Output the data below line for line, exactly, up to and including the line where "2. monoclinic HfO2, nearest-neighbour" appears.
==== Records supplied ====
Estimated by a model fitted to DFT

1. h-BN (P63/mmc), Cl at a site normally held by N directly beside a single H interstitial: ML-predicted HSE06 charge-neutral pair binding energy 3.83 eV
2. monoclinic HfO2, nearest-neighbour configuration of an interstitial Li atom and the Re_Hf substitutional defect: ML-predicted HSE06 (remark: shallow levels aren't counted) location of ε(+2/+1) above the valence band edge 3.46 eV
3. zinc-blende SiGe (F-43m), nickel in place of one silicon atom paired with platinum replacing a germanium atom, an ordered alloy: ML-estimated HSE06 (remark: shallow levels aren't counted) transition level above valence band (-1/-2) 0.84 eV
4. 4H-SiC (P63mc), substitutional magnesium on the silicon sublattice paired with a sodium interstitial: ML-estimated HSE06 (remark: shallow levels aren't counted) +1/0 charge-state transition energy above the VBM 0.28 eV
5. α-Al2O3 (R-3c), one In atom in place of a host Al atom with a single Ca atom replacing Al as its nearest neighbour: estimated HSE06 (remark: shallow levels aren't counted) E(+2/+1) − E_VBM 0.21 eV
6. α-quartz SiO2, Al on Si's site next to Lu on Si's site: estimated HSE06 (remark: shallow levels aren't counted) 0/-1 level, VBM-referenced 1.76 eV
7. bixbyite In2O3, Cd_In-Hf_In pair: estimated HSE06 binding energy with the Fermi level at the host's own trapped hole's level -0.14 eV
8. B1 MgO, 1NN complex of one H atom in an interstitial position with the Sc_Mg substitutional defect: ML-HSE06 (remark: shallow levels aren't counted) thermodynamic charge transition level (+2/0) from the valence band 4.06 eV
9. hafnon, HfSiO4, Cl_O-Sn_Hf pair: surrogate HSE06 pair binding energy for a Fermi level at mid-gap 0.38 eV
10. crystalline InGaZnO4, with Ga and Zn ordered in rows, Ga_In-La_Zn complex: surrogate HSE06 binding energy for all-neutral constituents 0.16 eV
11. ZrO2 (P42/nmc), Na interstitial in the +1 charge state, tetragonal: estimated r2SCAN migration barrier 2.11 eV
12. alpha-GaN, first-neighbour pair formed by Hf substituting for Ga and As occupying one N site: estimated HSE06 Fermi-level-dependent binding energy at the conduction band's bottom -0.17 eV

Rough figures, taken from calculations and perturbed at random

With approximate HSE06 hybrid DFT, we obtain for the fluorine–titanium complex (F_i–Ti_Hf) in monoclinic hafnium(IV) oxide (P2_1/c, No. 14) (remark: Ti_Hf–F_i can rearrange into a lower defect) a (2-/-) CTL above the VBM of 3.65 eV.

Machine-learning estimates, not calculations

1. CuAu(101) coating on B-terminated ScB2(0001): ML-r2SCAN+rVV10 (remark: this method has passed no lab check, and failed one on pairs that react) W_sep 3.4 J m-2
2. TaSe3(10-2) [P21/m]/Nb3Se4(10-10) [P63/m] interface: ML-r2SCAN+rVV10 W_sep 1.4 J m-2
3. Pd2B(010) [Pnnm]/Gd2BiO2(001) [I4/mmm] interface: ML-r2SCAN+rVV10 W_sep 2.7 J m-2
4. Pt(111) [Fm-3m]/Ba2MgWO6(100) [Fm-3m] interface: ML-r2SCAN+rVV10 (remark: this method failed a lab check: work of separation) W_sep 1.2 J m-2
5. CaTiO3(001) [Pnma]/PtO2(100) [Pnnm] interface: ML-r2SCAN+rVV10 W_sep 2.2 J m-2
6. YNi2(100) [Fd-3m]/HfO2(001) [Pbca] interface: ML-r2SCAN+rVV10 (remark: this method failed a lab check: work of separation) W_sep 2.4 J m-2
7. AcOBr(001) [P4/nmm]/NaF(100) [Fm-3m] interface: ML-r2SCAN+rVV10 W_sep 0.2 J m-2
8. NbP(001) [I41md]/TiSi2(010) [Cmcm] interface: ML-r2SCAN+rVV10 W_sep 4.1 J m-2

Estimated by a model fitted to DFT

compound; symmetry; system; functional; result
w-AlN; -; Sn on the Al sublattice directly beside the Mn_Al substitutional defect; ML-HSE06; E_B (neutral) 3.01 eV
rock-salt MgO; -; single Cl interstitial next to one B atom in place of a host Mg atom; ML-estimated HSE06; complex binding energy for total charge +2 1.07 eV
β-Ga2O3; C2/m; Ge at a site normally held by Ga adjacent to the Mn-on-Ga substitution; ML-estimated HSE06; binding energy at E_F = mid-gap 0.06 eV
monoclinic HfO2; -; 1NN complex of La substituting for Hf with one F atom in an interstitial position; ML-predicted HSE06; binding energy of the +1 complex 1.68 eV
zinc-blende CdTe; F-43m; Si in place of one Cd atom next to Zn in place of one Cd atom; estimated HSE06; binding energy of the neutral pair 0.12 eV
4H-SiC; P63mc; Se occupying one C site paired with a vacant C site at nearest-neighbour distance; ML-HSE06; association energy for Se_C(+2) + v_C(+1) → Se_C–v_C(+3) 0.04 eV
β-Si3N4; P63/m; Ga on the N site paired with a Lu_Si substitution; ML-estimated HSE06; neutral complex dissociation energy 2.49 eV
anatase TiO2; -; complex of substitutional Al on the Ti sublattice and Y at a Ti site; ML-predicted HSE06; binding energy (positive if they attract) (Al_Ti(-1) + Y_Ti(+1) → Al_Ti–Y_Ti(0)) 0.7 eV
monoclinic ZrO2; P21/c; C_Zr-Nb_Zr pair; ML-predicted HSE06; binding energy (positive if they attract) (C_Zr(+1) + Nb_Zr(+1) → C_Zr–Nb_Zr(+2)) 0.3 eV
diamond-cubic Ge; -; carbon in place of one germanium atom next to zinc in place of one germanium atom; ML-HSE06; stabilization energy of the pair in C_Ge(0) + Zn_Ge(-2) → C_Ge–Zn_Ge(-2) 0.4 eV
silicon; -; potassium atom at an interstitial site paired with interstitial sodium; ML-HSE06; fixed-charge binding energy for K_i(+1) + Na_i(+1) → K_i–Na_i(+2) -0.27 eV
HfSiO4; I41/amd; As on Si's site next to Ga on Hf's site; surrogate HSE06; binding energy (positive if they attract) (As_Si(-3) + Ga_Hf(-1) → As_Si–Ga_Hf(-4)) -0.44 eV
tetragonal SrTiO3; -; Ag on Sr's site next to Nb on Ti's site; ML-estimated HSE06; pair binding energy at total charge +1 -0.02 eV
rutile GeO2; P42/mnm; I_O-In_Ge pair; ML-estimated HSE06; binding energy (positive if they attract) (I_O(+1) + In_Ge(-1) → I_O–In_Ge(0)) 0.59 eV
α-Al2O3; -; La on Al's site next to S on O's site; ML-predicted HSE06; binding energy (positive if they attract) (Fermi level at mid-gap) 0.35 eV
2H-MoS2; -; Sr_Mo-Ni_i complex; ML-predicted HSE06; binding energy (positive if they attract) (Sr_Mo(0) + Ni_i(+1) → Sr_Mo–Ni_i(+1)) 0.63 eV
quartz (SiO2); P3221; S_O-Te_O pair; surrogate HSE06; binding energy for S_O(0) + Te_O(-1) → S_O–Te_O(-1) 0.69 eV
InGaZnO4; P2/m; vacancy of Ga next to a vacancy of Zn, an ordered alloy; ML-estimated HSE06; stabilization energy of the pair in v_Ga(-3) + v_Zn(-2) → v_Ga–v_Zn(-5) -1.72 eV
wurtzite GaN; P63mc; La_Ga-O_N pair; ML-predicted HSE06; pair binding energy (La_Ga(0) + O_N(+1) → La_Ga–O_N(+1)) 0.56 eV
cubic BAs; F-43m; vacant As site and W substituting for B on neighbouring sites; ML-estimated HSE06; pair binding energy at total charge -1 2.94 eV
fluorite CaF2; -; interstitial Li adjacent to Zr on the Ca sublattice; ML-estimated HSE06; binding energy (positive if they attract) (Fermi level at the conduction band's bottom) 1.39 eV
cubic Y2O3; -; Hf atom occupying an Y site next to K on the Y site; surrogate HSE06; binding energy (positive if they attract) (Hf_Y(+1) + K_Y(-2) → Hf_Y–K_Y(-1)) 0.75 eV
zinc-blende SiGe; F-43m; As occupying one Si site next to N on the Si sublattice, an ordered alloy; surrogate HSE06; binding energy with pair and constituents neutral 0.9 eV
wurtzite ZnO; P63mc; gallium substituting for oxygen paired with a titanium atom occupying a zinc site; ML-predicted HSE06; pair binding energy (Ga_O(+1) + Ti_Zn(+2) → Ga_O–Ti_Zn(+3)) -0.5 eV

Estimated by a model fitted to DFT

With estimated r2SCAN+rVV10, we obtain for rhombohedral MnTiO3(01-12) deposited on cubic BaF2(110) a work per unit area to separate the interface into two free surfaces of 0.82 J m⁻².

With estimated r2SCAN+rVV10, we obtain for β-WP2(021) deposited on orthorhombic CoB(001) a work per unit area to separate the interface into two free surfaces of 3.21 J m⁻².

Calculations on bcc Ta(110) deposited on hexagonal Mg(10-11) with estimated r2SCAN+rVV10 yield a work per unit area to separate the interface into two free surfaces of 2.58 J m⁻².

With estimated r2SCAN+rVV10, we obtain for hexagonal NiAs(10-10) deposited on hexagonal Pd2Si(11-21) a work per unit area to separate the interface into two free surfaces of 1.95 J m⁻².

Machine-learning estimates, not calculations

- ferroelectric orthorhombic HfO2, nearest-neighbor As_Hf–C_O pair: ML-DFT-HSE06 Eb (As_Hf^+ + C_O^2- -> (As_Hf–C_O)^-, isolated defects minus complex) 2.48 eV
- diamond cubic Si, nearest-neighbor Cl_i–Li_i pair: ML-estimated DFT-HSE06 Eb (EF at the CBM, isolated defects minus complex) 0.68 eV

Estimated by a model fitted to DFT

Compound & System & Functional & Remark & Result \\
\hline
4H-SiC & complex of O at a C site and a Sc_Si substitution & surrogate HSE06 & shallow levels aren't counted & transition level above valence band (+1/0) 2.52 eV \\
polar orthorhombic HfO2 & nearest-neighbor pair of a Fe interstitial and an As atom occupying a Hf site & ML-HSE06 & shallow levels aren't counted & transition level above valence band (-1/-3) 4.76 eV \\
Rough figures, taken from calculations and perturbed at random.

Note on the Ge/Si(111) heterojunction with O incorporated interstitially at the interface (1.95×10¹⁴ cm⁻²): segregation energy (from the interior of Si) with approximate HSE is -0.01 eV.
Note that the approximate HSE binding energy (positive if they attract) (between neutral defects) for Vac$_{As}$-Sn$_{In}$ in CuAu-type InGaAs$_2$ (alloy in an ordered configuration) is about 0.30 eV.
Approximate HSE06 with spin–orbit coupling predicts the electron barrier from the first layer into the second for the InP$_{0.6875}$As$_{0.3125}$–Cd$_{0.9375}$Hg$_{0.0625}$S heterointerface, pseudomorphic on InP(110) (remark: this method failed a lab check: barrier for electrons) to be -0.30 eV.
The valence offset (film less substrate) that approximate r²SCAN+rVV10 with HSE06 band edges assigns to barium magnesium tungstate (110) deposited on CsS(011) is about -2.00 eV.
Based on approximate r²SCAN (Ansatz, unrelaxed), the segregation energy from the bulk for a-Ti$_{0.33}$Si$_{0.67}$/Si (contact sample 2, dopant: B_Si, plane 3, site 1, NN: 4 Si) is estimated at -0.48 eV.
The approximate HSE06 with spin–orbit coupling number for the hole barrier from the first layer into the second of the Ga$_{0.4375}$In$_{0.5625}$Sb–Al$_{0.0625}$In$_{0.9375}$Sb heterointerface, pseudomorphic on InAs$_{0.0625}$Sb$_{0.9375}$(001) (remark: a layer has next to no gap) is 0.3 eV.
Within the approximate r²SCAN+rVV10 with HSE06 band edges approximation, the hole barrier for Pm-3n Mo3Ga(100) on P42/mnm MnF2(100) (remark: this method failed a lab check: a barrier's change between two metals on one substrate) takes the value 2.58 eV.
Entry for strontium pyrotantalate (010) deposited on NaTlO$_2$(10$\bar{1}$4): approximate r²SCAN+rVV10 with HSE06 band edges conduction offset (film less substrate) = about 1.14 eV.
Next is P42/mnm MgF2(110) on Fd-3m Ag2MoO4(110), where approximate r²SCAN+rVV10 with HSE06 band edges puts the conduction offset (film less substrate) at 2.32 eV.
Approximate r²SCAN puts the segregation energy (from the interior of Si) for Al incorporated on Ge or Si sites at the boundary between the Si$_{0.5}$Ge$_{0.5}$ layer and the underlying Si(111) (1.95×10¹⁴ cm⁻²) (remark: the alloy is an ordered stand-in) at about -0.3 eV.

Surrogate-model predictions

- InP (F-43m), interstitial N atoms carrying total charge -1, zinc-blende: estimated r2SCAN migration barrier 1.55 eV
- SiGe (F-43m), C interstitial in charge state -2, ordered zinc-blende: surrogate r2SCAN diffusion barrier 0.81 eV
- GaSb, interstitially diffusing S carrying total charge 0, zinc-blende: ML-predicted r2SCAN energy barrier for diffusion (excluding formation) 0.82 eV
- SiC (P63mc), mobile interstitial As with charge +1, 4H: ML-predicted r2SCAN migration barrier 2.28 eV
- BAs (F-43m), interstitial Cu diffusion, zinc-blende, charge +2: ML-r2SCAN migration barrier 1.39 eV
- Si, C_i carrying total charge +2, diamond-cubic: surrogate r2SCAN diffusion barrier 0.79 eV
- ZnTe (F-43m), Se migration by the vacancy mechanism, zinc-blende, on Te's site, paired with a vacancy of Te, charge +1: surrogate r2SCAN migration energy 1.77 eV
- GaAs (F-43m), +2 state of mobile interstitial Ta, zinc-blende: ML-estimated r2SCAN migration enthalpy 1.82 eV
- Ge (Fd-3m), Mo migration by the interstitial mechanism, diamond-cubic, charge +2: estimated r2SCAN activation energy for migration 0.99 eV
- β-Si3N4, Bi_int in the 0 charge state: ML-predicted HSE06 migration barrier 0.31 eV
- Ga2O3 (C2/m), mobile interstitial Mo [+3], β-phase: ML-predicted r2SCAN migration barrier 1.38 eV
- zinc-blende GaP, migration of the vanadium interstitial, net charge 0: surrogate HSE06 migration barrier 1.13 eV
- WS2 (P63/mmc), interstitial Si diffusion, bulk 2H, charge 0: surrogate HSE06 migration enthalpy 0.91 eV
- TaN, Li_Ta with a neighbouring V_Ta, WC-type: ML-estimated r2SCAN migration barrier 2.9 eV
- HfO2, diffusing N interstitials carrying total charge +3, monoclinic: ML-HSE06 migration energy 1.9 eV
- Ti (P63/mmc), P on the Ti site paired with a Ti vacancy, hcp: surrogate r2SCAN energy barrier for diffusion (excluding formation) 1.22 eV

Calculated results with some random noise added

Crystal  Symmetry  Case  Theory  Remark  Result
alpha-Al$_{2}$O$_{3}$  R$\bar{3}$c  Cu$_{\mathrm{i}}$–Zn$_{\mathrm{Al}}$ complex  approximate DFT-HSE06  the host may rearrange around Zn_Al–Cu_i(-2); Zn_Al–Cu_i can rearrange into a lower defect  E(0/2-) - E$_{VBM}$ 7.63 eV
wurtzite GaN  P6$_{3}$mc  F$_{\mathrm{i}}$–C$_{\mathrm{N}}$ complex  approximate DFT-HSE06  C_N–F_i(+1) can rearrange into a lower defect; the host may rearrange around C_N–F_i(+1); C_N–F_i can rearrange into a lower defect  E(+/0) - E$_{VBM}$ 0.31 eV
HfZrO$_{4}$  Pc  H$_{\mathrm{i}}$–V$_{\mathrm{O}}$ complex, an ordered alloy  approximate DFT-HSE06  -  association energy ((V$_{\mathrm{O}}$-H$_{\mathrm{i}}$)$^{3-}$ from V$_{\mathrm{O}}^{2-}$ + H$_{\mathrm{i}}^{-}$, energy released on pairing) 0.41 eV
monoclinic ZrO$_{2}$  P2$_{1}$/c  Ta$_{\mathrm{Zr}}$–Ca$_{\mathrm{Zr}}$ complex  approximate DFT-HSE06  -  E(-/2-) - E$_{VBM}$ 4.93 eV
monoclinic HfO$_{2}$  P2$_{1}$/c  Sn$_{\mathrm{Hf}}$–S$_{\mathrm{O}}$ complex  approximate DFT-HSE06  S_O–Sn_Hf(+8) has rearranged away from the named sites; the host may rearrange around S_O–Sn_Hf(+8); S_O–Sn_Hf(+8) may not be converged; the host may rearrange around S_O–Sn_Hf(+6); S_O–Sn_Hf(+6) may not be converged; a level of S_O–Sn_Hf may be missing  E(8+/6+) - E$_{VBM}$ 0.58 eV
quartz (SiO$_{2}$)  P3$_{2}$21  Na$_{\mathrm{i}}$–B$_{\mathrm{Si}}$ complex  approximate DFT-HSE06  -  E(+/0) - E$_{VBM}$ 0.86 eV
4H-SiC  P6$_{3}$mc  Sc$_{\mathrm{Si}}$–Be$_{\mathrm{Si}}$ complex  approximate DFT-HSE06  Be_Si–Sc_Si can rearrange into a lower defect  association energy ((Be$_{\mathrm{Si}}$-Sc$_{\mathrm{Si}}$)$^{2-}$ from Be$_{\mathrm{Si}}^{-}$ + Sc$_{\mathrm{Si}}^{-}$, energy released on pairing) 0.33 eV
Surrogate-model predictions

[estimated DFT-HSE06] bixbyite In2O3, (Ti(In) + Ti(In)) complex: binding energy E_b ((Ti(In)–Ti(In))²⁺ from Ti(In)⁺ + Ti(In)⁺, energy cost of separating the pair) = -0.25 eV
[surrogate DFT-HSE06] Si, diffusion of Si-site Hf via Si vacancies, q = -1: migration barrier = 2.38 eV
[surrogate DFT-HSE06] 4H-SiC, (S(C) + K(i)) complex: binding energy E_b ((S(C)–K(i))²⁺ from S(C)⁺ + K(i)⁺, energy cost of separating the pair) = -0.3 eV
[ML-predicted DFT-HSE06] β-Si3N4 [P63/m, #176], (Zr(Si) + C(i)) complex (remark: shallow levels aren't counted): ε(0/−) − E_v = 3.25 eV
[estimated DFT-HSE06] Al1 As1, (Ta(Al) + V(Al)) complex (remark: shallow levels aren't counted): E_c − ε(−/2−) = 0.35 eV
[ML-DFT-HSE06] zinc-blende GaSb [F-43m], Cl on Sb's site next to interstitial Co (remark: shallow levels aren't counted): ε(2+/+) − E_v = 0.05 eV
[estimated DFT-HSE06] zinc-blende ZnS, (Sb(Zn) + Si(Zn)) complex (remark: shallow levels aren't counted): ε(2+/+) − E_v = 1.72 eV
[ML-predicted DFT-HSE06] Ga1 In1 O4 Zn1 [P2/m, #10], (Al(In) + Ti(Ga)) complex, chemically ordered alloy: binding energy E_b (neutral defects, energy cost of separating the pair) = 0.06 eV
[ML-estimated DFT-HSE06] α-quartz SiO2, (C(Si) + Nb(Si)) complex: binding energy E_b ((C(Si)–Nb(Si))²⁻ from C(Si)⁰ + Nb(Si)⁻ + e⁻, energy cost of separating the pair) = 1.61 eV
[ML-DFT-r2SCAN] TiN [Fm-3m], K migration by the vacancy mechanism, rock-salt, on N's site, paired with a vacancy of N: migration barrier = 3.72 eV
[ML-DFT-HSE06] O3 Sc2 [Ia-3, #206], migration of the Sn interstitial, bixbyite, q = 0: migration barrier = 1.26 eV
[ML-estimated DFT-HSE06] C-type Y2O3, (Nb(Y) + Zr(Y)) complex (remark: shallow levels aren't counted): ε(3+/2+) − E_v = 3.31 eV
[ML-predicted DFT-r2SCAN] C [Fd-3m], Pd migration by the vacancy mechanism, diamond-cubic, on C's site, paired with a vacancy of C, charge -2: migration barrier = 8.13 eV
[ML-DFT-HSE06] As2 Ga1 In1 [P-4m2, #115], migration of the Sn interstitial, ordered zinc-blende, q = 0: migration barrier = 0.65 eV
[ML-estimated DFT-r2SCAN] Se1 Zn1, migration of the Ga interstitial, q = +3: migration barrier = 1.2 eV
[estimated DFT-HSE06] La2O3 [P-3m1], Sn migration by the interstitial mechanism, hexagonal, charge +2: migration barrier = 1.1 eV
[ML-estimated DFT-HSE06] Ga1 N1, (W(Ga) + V(Ga)) complex: binding energy E_b ((W(Ga)–V(Ga))⁺ from W(Ga)²⁺ + V(Ga)⁻, energy cost of separating the pair) = 2.87 eV
[ML-DFT-HSE06] 2H-WS2, (F(S) + O(S)) complex (remark: shallow levels aren't counted): ε(0/−) − E_v = 1.41 eV
[ML-predicted DFT-HSE06] alpha-Al2O3, (P(Al) + N(i)) complex: binding energy E_b ((P(Al)–N(i))⁴⁺ from P(Al)²⁺ + N(i)²⁺, energy cost of separating the pair) = -1.2 eV
[ML-DFT-HSE06] rutile GeO2 [P42/mnm], F on O's site next to interstitial N (remark: shallow levels aren't counted): ε(+/0) − E_v = 1.83 eV
[ML-estimated DFT-HSE06] zinc-blende InP [F-43m], La on In's site next to interstitial Li: binding energy E_b (Fermi energy at the conduction band edge, energy cost of separating the pair) = 0.08 eV
[surrogate DFT-HSE06] Te1 Zn1, (Ge(Zn) + Si(Te)) complex: binding energy E_b (neutral defects, energy cost of separating the pair) = 2.27 eV
[surrogate DFT-r2SCAN] Mg1 O1, diffusion of Mg-site Sr via Mg vacancies, q = -2: migration barrier = 2.54 eV
[ML-DFT-HSE06] O1 Zn1, (Ge(Zn) + Sr(Zn)) complex (remark: shallow levels aren't counted): ε(2+/+) − E_v = 2.36 eV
====
Response below
Estimated by a model fitted to DFT

1. h-BN (P63/mmc), Cl at a site normally held by N directly beside a single H interstitial: ML-predicted HSE06 charge-neutral pair binding energy 3.83 eV
2. monoclinic HfO2, nearest-neighbour configuration of an interstitial Li atom and the Re_Hf substitutional defect: ML-predicted HSE06 (remark: shallow levels aren't counted) location of ε(+2/+1) above the valence band edge 3.46 eV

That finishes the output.